* [Assignment] Starting at the line that contains "of -2.873 eV.", restate every line word for word through the end of the entries.

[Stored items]
--------

Computed values

According to r2SCAN+rVV10, the Pm$\bar{3}$m Ba$_{3}$SnO(100)/I$\bar{4}$2d ZnSnAs$_{2}$(100) interface (remark: this method failed a lab check: work of separation) has an ideal work of separation of 1.44 J m⁻².

According to HSE06 with r2SCAN's spin-orbit shift, a MoS$_{2}$/MoSi$_{2}$N$_{4}$ heterobilayer has a calculated bandgap of MoSi$_{2}$N$_{4}$ of 2.396 eV and a calculated bandgap of MoS$_{2}$ of 2.074 eV.

At the r2SCAN+rVV10 level, Pt(001) on LaOBr(001) (matlockite structure) shows an interfacial separation of 2.53 Å.

At the r2SCAN+rVV10 level, C2/c Bi2Se3O10(110) on P3121 Se(10-10) shows an ideal work of separation of 0.19 J m⁻², a closest atomic contact across the interface of 2.86 Å and a potential step due to the interface dipole of 0.27 eV.

At the r2SCAN+rVV10 with HSE06 band edges level, a P4$_{2}$/nmc ZrO$_{2}$(101)/I4$_{1}$/amd TaBO$_{4}$(100) stack shows a hole barrier from ZrO$_{2}$ into TaBO$_{4}$ of -0.41 eV and an electron barrier from TaBO$_{4}$ into ZrO$_{2}$ of -0.01 eV.

According to DFT-HSE06, a P$\bar{4}$m2 AlGaAs$_{2}$(001) [zincblende (100)]/F$\bar{4}$3m BeTe(100) stack, coincidence cell 2 (remark: not checked against measurements) has a hole barrier from AlGaAs$_{2}$ into BeTe of -0.40 eV and an electron barrier from BeTe into AlGaAs$_{2}$ of -1.02 eV.

According to r2SCAN+rVV10, a Ru(0001)/corundum-structured In$_{2}$O$_{3}$(01$\bar{1}$2) stack has an interfacial separation of 1.92 Å.

According to r2SCAN+rVV10 with HSE06 band edges, monolayer ZrNCl in contact with TiN(110) (remark: the sheet didn't stay whole; this method failed a lab check: a barrier's change between two contacts, against spectra) has an n-type SBH of -0.11 eV and a p-type SBH of 2.991 eV.

According to r2SCAN with HSE06 band edges, the SiGe(110)/Mo$_{2}$C interface (remark: this method failed its lab check) has an n-type SBH of 0.65 eV and a p-type SBH of 0.38 eV.

According to r2SCAN+rVV10, PtTeSe on SnSe2 has an interlayer binding energy of 14.02 meV/Å², an interlayer spacing of 3.387 Å and an interface dipole barrier of 0.088 eV.

According to r2SCAN+rVV10 with HSE06 band edges, I4/mcm CuAl2(211) on F-43m CdTe(110) (remark: this method failed a lab check: a barrier's change between two metals on one substrate) has an n-type SBH of 0.07 eV and a p-type SBH of 1.22 eV.

At the r2SCAN+rVV10 level, Fm-3m Ir(110) on P63mc AlN(11-20) shows a closest atomic contact across the interface of 2.07 Å and a potential step due to the interface dipole of 0.81 eV.

At the r2SCAN+rVV10 level, F-43m CdSe(110) on P42/mnm GeO2(110) shows an ideal work of separation of 0.92 J m⁻², a closest atomic contact across the interface of 2.24 Å and a potential step due to the interface dipole of -1.04 eV.

According to r2SCAN+rVV10 with HSE06 band edges, a Pm$\bar{3}$m TbMg(111)/P$\bar{3}$m1 La$_{2}$O$_{3}$(0001) Schottky contact (remark: this method failed a lab check: a barrier's change between two metals on one substrate; 4f levels left out) has an n-type SBH of 1.12 eV and a p-type SBH of 4.15 eV.

According to DFT-r2SCAN, Y2Au on AlSb(001) has a γ$_{int}$ of -0.34 J m⁻².

According to r2SCAN+rVV10 with HSE06 band edges, a Pm$\bar{3}$m TlCl(110)/I$\bar{4}$2d CuAlSe$_{2}$(110) stack has a hole barrier from TlCl into CuAlSe$_{2}$ of -1.52 eV and an electron barrier from CuAlSe$_{2}$ into TlCl of -1.56 eV.

At the r2SCAN+rVV10 with HSE06 band edges level, a P$\bar{3}$m1 La$_{2}$O$_{3}$(0001)/P$\bar{3}$m1 Ag$_{2}$BaS$_{2}$(0001) stack shows a hole barrier from La$_{2}$O$_{3}$ into Ag$_{2}$BaS$_{2}$ of -1.72 eV and an electron barrier from Ag$_{2}$BaS$_{2}$ into La$_{2}$O$_{3}$ of 1.56 eV.

At the r2SCAN with HSE06 band edges level, the crystalline Nb$_{3}$Al/a-ZrO$_{2}$ interface, interfacial oxygen 4.5 nm⁻² (remark: a learned potential made the glass; doubtful) shows a p-type SBH of 4.005 eV.

According to r2SCAN+rVV10 with HSE06 band edges, Au(111) on NaCl(001) (rock salt structure) has an n-type SBH of 3.73 eV.

According to r2SCAN+rVV10 with HSE06 band edges, a Pd(001)/BeAl$_{2}$O$_{4}$(101) stack has an n-type SBH of 5.23 eV.

At the r2SCAN+rVV10 with HSE06 band edges level, monolayer PtS$_{2}$ in contact with Cr(100) (remark: the sheet didn't stay whole; this method failed a lab check: a barrier's change between two contacts, against spectra) shows an n-type SBH of 1.867 eV and a p-type SBH of 0.783 eV.

According to a dielectric-dependent hybrid+SOC, PbZrO3/Sr0.5Ca0.5ZrO3 on PbZrO3(001) (remark: this method failed a lab check: barrier for electrons) has an electron barrier from PbZrO$_{3}$ into Sr$_{0.5}$Ca$_{0.5}$ZrO$_{3}$ of 1.198 eV.

At the r2SCAN+rVV10 level, tetragonal copper tungsten sulfide (001) grown on tetragonal copper zinc germanium sulfide (001) shows an ideal work of separation of 0.69 J m⁻², a closest atomic contact across the interface of 2.30 Å and a potential step due to the interface dipole of -0.65 eV.

According to r2SCAN+rVV10 with HSE06 band edges, a F$\bar{4}$3m SiC(110)/P$\bar{4}$m2 Ga$_{2}$AsP(112) [zincblende (110)] stack has a hole barrier from SiC into Ga$_{2}$AsP of -1.41 eV and an electron barrier from Ga$_{2}$AsP into SiC of -0.94 eV.

At the r2SCAN with HSE06 band edges level, the Si(111)/Ir$_{2}$Si interface, with segregated Se (remark: this method failed its lab check) shows an n-type SBH of 0.58 eV and a p-type SBH of 0.54 eV.

At the r2SCAN+rVV10 level, the R$\bar{3}$m RbLuSe$_{2}$(0001)/I4/mmm Ba$_{2}$HfS$_{4}$(001) interface shows an ideal work of separation of 0.23 J m⁻², a closest atomic contact across the interface of 3.39 Å and a potential step due to the interface dipole of -1.49 eV.

According to r2SCAN+rVV10 with HSE06 band edges, P-3m1 Ta2C(10-10) on Cm B4C(010) (remark: this method failed a lab check: a barrier's change between two metals on one substrate) has an n-type SBH of 2.13 eV and a p-type SBH of 1.65 eV.

According to a dielectric-dependent hybrid+SOC, LaScO3/Ba0.5Pb0.5TiO3 on Ba0.5Pb0.5TiO3(001) (remark: this method failed a lab check: barrier for electrons) has an electron barrier from LaScO$_{3}$ into Ba$_{0.5}$Pb$_{0.5}$TiO$_{3}$ of -2.873 eV.

At the r2SCAN+rVV10 level, a TiAl(101)/baddeleyite-structured HfO$_{2}$(111) stack (remark: this method failed a lab check: a work of adhesion's change between two substrates) shows an ideal work of separation of 1.63 J m⁻², a work of adhesion W$_{ad}$ (at most 2γ_metal) of 1.63 J m⁻² and a wetting angle θ of 102 deg.

According to dielectric-dependent PBE0, a film of a-Sc$_{0.6}$Si$_{0.4}$O$_{1.03}$N$_{0.44}$ on SiGe$_{3}$ (remark: a learned potential made the glass; this method failed its lab check) has a calculated electronic band gap of the insulating layer of 5.288 eV.

According to r2SCAN with HSE06 band edges, the Ge(111)/OsO$_{2}$ interface (remark: this method failed its lab check) has an n-type SBH of 0.28 eV and a p-type SBH of 0.37 eV.

At the r2SCAN with HSE06 band edges level, amorphous SiO2 on 3C-SiC(001) (remark: a learned potential made the glass; this method missed its lab check) shows a valence band offset (hole barrier) of 1.68 eV and a barrier from the valence band of 3C-SiC to the conduction band of SiO$_{2}$ of 4.88 eV. In experiments on the interface of SiO2 with SiC (3C), the valence band offset is 2.9 eV (SiC's edge is the higher).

--------

* [Written response]
According to a dielectric-dependent hybrid+SOC, LaScO3/Ba0.5Pb0.5TiO3 on Ba0.5Pb0.5TiO3(001) (remark: this method failed a lab check: barrier for electrons) has an electron barrier from LaScO$_{3}$ into Ba$_{0.5}$Pb$_{0.5}$TiO$_{3}$ of -2.873 eV.

At the r2SCAN+rVV10 level, a TiAl(101)/baddeleyite-structured HfO$_{2}$(111) stack (remark: this method failed a lab check: a work of adhesion's change between two substrates) shows an ideal work of separation of 1.63 J m⁻², a work of adhesion W$_{ad}$ (at most 2γ_metal) of 1.63 J m⁻² and a wetting angle θ of 102 deg.

According to dielectric-dependent PBE0, a film of a-Sc$_{0.6}$Si$_{0.4}$O$_{1.03}$N$_{0.44}$ on SiGe$_{3}$ (remark: a learned potential made the glass; this method failed its lab check) has a calculated electronic band gap of the insulating layer of 5.288 eV.

According to r2SCAN with HSE06 band edges, the Ge(111)/OsO$_{2}$ interface (remark: this method failed its lab check) has an n-type SBH of 0.28 eV and a p-type SBH of 0.37 eV.

At the r2SCAN with HSE06 band edges level, amorphous SiO2 on 3C-SiC(001) (remark: a learned potential made the glass; this method missed its lab check) shows a valence band offset (hole barrier) of 1.68 eV and a barrier from the valence band of 3C-SiC to the conduction band of SiO$_{2}$ of 4.88 eV. In experiments on the interface of SiO2 with SiC (3C), the valence band offset is 2.9 eV (SiC's edge is the higher).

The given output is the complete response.